INSTRUCTIONS TO FOLLOW »
Set down exactly the first line of the entries and every line after it, through the line with "The predicted ΔSBH".

ENTRIES PROVIDED »
▶
These calculated values have been blurred a little, so none is exact.

We consider Cl on O's site next to F on O's site in monoclinic ZrO2 (P21/c), for which the approximate HSE06 double donor level (2+/+) above Ev is about 5.05 eV.
The approximate r2SCAN prediction for the pairing energy (positive if bound) for Ba_{Hf}′′ + In_{Hf}′ ⇌ (Ba_{Hf}–In_{Hf})′′′ of Ba on Hf's site next to In on Hf's site in monoclinic HfO2 (P21/c) is about -0.23 eV.
What does approximate HSE06 give for the 3D migration energy barrier Em of Te migration by the vacancy mechanism in AlAs (F-43m, zinc-blende, on As's site, paired with a vacancy of As, charge 0)? about 2.58 eV.
The predicted ΔSBH for electrons for As substituting for Si in plane 4 (site 1, 4 Si neighbors) at the a-Ti0.50Si0.50/Si interface, sample 11, using approximate r²SCAN (VASP, relaxed), is about -0.41 eV.
For the electron Schottky barrier for PdSb2 on 4H-SiC(0001) (remark: this method failed its lab check), the approximate r²SCAN with HSE06 band edges value is 1.6 eV.
For the CaZrxTi1−xO3 (x = 0.25)/KSbO3 heterojunction grown on SrTiO3(001), the Ev(CaZr0.25Ti0.75O3) - Ev(KSbO3) expected from approximate dielectric-dependent hybrid+SOC is 0.61 eV.
For O migration by the interstitial mechanism in SiC (F-43m, 3C, charge 0) (remark: r2SCAN's barrier changed by +0.33 eV from the smaller supercell to the larger, so it may not be converged in the cell's size), approximate HSE06 gives the 3D migration energy barrier Em as about 3.5 eV.
Using approximate r2SCAN, we find that the total energy with the impurity replacing Ge in the interior of Ge minus that with it at the main interface site for Cl as an interstitial at the interface of Ge on Si(110) (1.59×10¹⁴ per cm²) (remark: another sort of site lies lower) is -0.1 eV.
The donor level (+/0) above Ev that approximate HSE06 assigns to the W–Zr complex (W_{Hf}–Zr_{Hf}) in monoclinic HfO2 (P21/c, #14) is about 3.30 eV.
The approximate PBE0 transition level (0/2−) above Ev for the In–Lu complex (In_{Hf}–Lu_{Hf}) in monoclinic HfO2 (P21/c, #14) (remark: the host may rearrange around In_Hf–Lu_Hf(0)) is 1.67 eV.
Estimated work of separation per unit area for CaF2(110) covered by Sr2GeSe4(100) (approximate r²SCAN+rVV10): 0.30 J m⁻².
◀
SOLVED EXERCISE »
These calculated values have been blurred a little, so none is exact.

We consider Cl on O's site next to F on O's site in monoclinic ZrO2 (P21/c), for which the approximate HSE06 double donor level (2+/+) above Ev is about 5.05 eV.
The approximate r2SCAN prediction for the pairing energy (positive if bound) for Ba_{Hf}′′ + In_{Hf}′ ⇌ (Ba_{Hf}–In_{Hf})′′′ of Ba on Hf's site next to In on Hf's site in monoclinic HfO2 (P21/c) is about -0.23 eV.
What does approximate HSE06 give for the 3D migration energy barrier Em of Te migration by the vacancy mechanism in AlAs (F-43m, zinc-blende, on As's site, paired with a vacancy of As, charge 0)? about 2.58 eV.
The predicted ΔSBH for electrons for As substituting for Si in plane 4 (site 1, 4 Si neighbors) at the a-Ti0.50Si0.50/Si interface, sample 11, using approximate r²SCAN (VASP, relaxed), is about -0.41 eV.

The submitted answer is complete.